Directions for this task »
Your output is the line containing "Ti 3.56 1.534 6.805" plus all lines after it to the end of the records, reproduced exactly, with nothing else.
★ ★ ★
Relaxed point defects in Ti4C3 (C2/m)

Each is one defect in a periodic cell, named by the atoms that it adds and removes. Nearby atoms may have rearranged, and its site needn't be the most stable one. Unless it was free, the lattice is the bulk crystal's, which may come from another functional.

Co in place of one Ti atom (C27CoTi35, net moment 1.2 μB), relaxed in r2SCAN:
63
Lattice="0 -9.2782 0 8.7688 0 4.6801 -8.0119 4.6391 4.6517" pbc="T T T"
C 0.008 0 0.094
C 2.331 0 1.246
C 2.299 -6.189 1.261
C 2.299 -3.089 1.261
Ti 0.356 -6.192 2.127
Ti 0.356 -3.086 2.127
Co 0.533 0 2.065
Ti 2.791 -7.731 2.537
Ti -2.804 -6.169 2.533
Ti 2.805 -4.639 2.539
Ti -2.804 -3.109 2.533
Ti 2.791 -1.547 2.537
Ti -2.784 0 2.538
C -4.732 -6.183 3.409
C 0.867 -4.639 3.412
C -4.732 -3.095 3.409
C 0.837 -1.522 3.376
C -4.714 0 3.415
C 0.837 1.522 3.376
Ti -0.919 -4.639 4.546
Ti -0.915 -1.544 4.542
Ti -6.513 0 4.544
Ti -0.915 1.544 4.542
Ti 4.676 -6.189 4.561
Ti -6.516 -3.097 4.561
Ti 4.676 -3.09 4.561
Ti 4.681 0 4.589
Ti -6.516 3.097 4.561
C 3.161 -4.639 4.671
C -2.419 -3.092 4.671
C 3.178 -1.544 4.67
C -2.414 0 4.673
Ti 1.641 0 4.728
C 3.178 1.544 4.67
C -2.419 3.092 4.671
Ti 7.27 -7.734 4.793
Ti 1.668 -6.189 4.765
Ti -3.924 -4.639 4.763
Ti 7.266 -4.639 4.795
Ti 1.668 -3.089 4.765
Ti -3.919 -1.549 4.768
Ti 7.27 -1.545 4.793
Ti -3.919 1.549 4.768
C 5.46 -4.639 5.919
C -0.111 -3.095 5.916
C 5.498 -1.548 5.938
C -0.112 0 5.891
C 5.498 1.548 5.938
C -0.111 3.095 5.916
Ti 3.523 -4.639 6.805
Ti -2.053 -3.089 6.802
Ti 3.531 -1.543 6.812
Ti -2.059 0 6.808
Ti 3.531 1.543 6.812
Ti -2.053 3.089 6.802
Ti 0.398 -4.639 7.217
Ti 0.398 -1.541 7.188
Ti 0.398 1.541 7.188
C -1.54 -4.639 8.081
C -1.535 -1.548 8.085
C -1.535 1.548 8.085
C 0.764 -1.556 9.324
C 0.764 1.556 9.324

Co in place of one C atom (C26CoTi36, net moment 0.4 μB), relaxed in r2SCAN:
63
Lattice="0 -9.2782 0 8.7688 0 4.6801 -8.0119 4.6391 4.6517" pbc="T T T"
C 2.102 0.002 1.152
C 2.33 -6.17 1.276
C 2.33 -3.104 1.276
Ti 0.368 -6.182 2.129
Ti 0.368 -3.092 2.129
Ti 0.321 0.002 2.326
Ti 2.802 -7.76 2.523
Ti -2.776 -6.181 2.514
Ti 2.824 -4.637 2.543
Ti -2.776 -3.093 2.514
Ti 2.802 -1.513 2.523
Ti -2.762 0.002 2.507
C -4.681 -6.193 3.405
C 0.877 -4.637 3.421
C -4.68 -3.081 3.405
C -4.687 0.002 3.412
C 0.889 -7.709 3.459
C 0.889 -1.564 3.459
Ti -0.934 -4.637 4.527
Ti -6.406 -2.913 4.514
Ti -6.49 0.002 4.54
Ti 4.677 0.002 4.539
Ti -6.407 2.917 4.514
Ti 4.653 -6.176 4.557
Ti 4.653 -3.097 4.557
Ti -0.909 -1.551 4.578
Ti -0.909 1.555 4.578
C 3.177 -7.724 4.664
C -2.416 -6.179 4.657
C 8.758 -6.159 4.68
Co -7.859 -4.637 4.726
C 3.165 -4.637 4.686
C -2.416 -3.094 4.657
C 8.758 -3.115 4.681
C 3.177 -1.55 4.664
C -2.385 0.002 4.661
Ti 7.202 -7.649 4.77
Ti 1.672 -6.18 4.782
Ti -3.94 -4.637 4.774
Ti 7.256 -4.637 4.794
Ti 1.672 -3.094 4.782
Ti 7.202 -1.625 4.77
Ti -3.883 -1.525 4.769
Ti 1.705 0.002 4.83
Ti -3.883 1.529 4.769
C 5.465 -4.637 5.922
C -0.126 -3.087 5.908
C 5.47 -1.542 5.906
C -0.112 0.002 5.931
C 5.47 1.547 5.907
C -0.126 3.092 5.908
Ti 3.535 -4.637 6.823
Ti -2.071 -3.108 6.794
Ti 3.56 -1.529 6.805
Ti -2.055 0.002 6.804
Ti 3.56 1.534 6.805
Ti -2.072 3.113 6.795
Ti 0.392 -4.637 7.119
Ti 0.391 -1.545 7.209
Ti 0.391 1.55 7.209
C -1.497 -4.637 8.091
C -1.563 -1.542 8.062
C -1.563 1.546 8.062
★ ★ ★
Expected answer »
Ti 3.56 1.534 6.805
Ti -2.072 3.113 6.795
Ti 0.392 -4.637 7.119
Ti 0.391 -1.545 7.209
Ti 0.391 1.55 7.209
C -1.497 -4.637 8.091
C -1.563 -1.542 8.062
C -1.563 1.546 8.062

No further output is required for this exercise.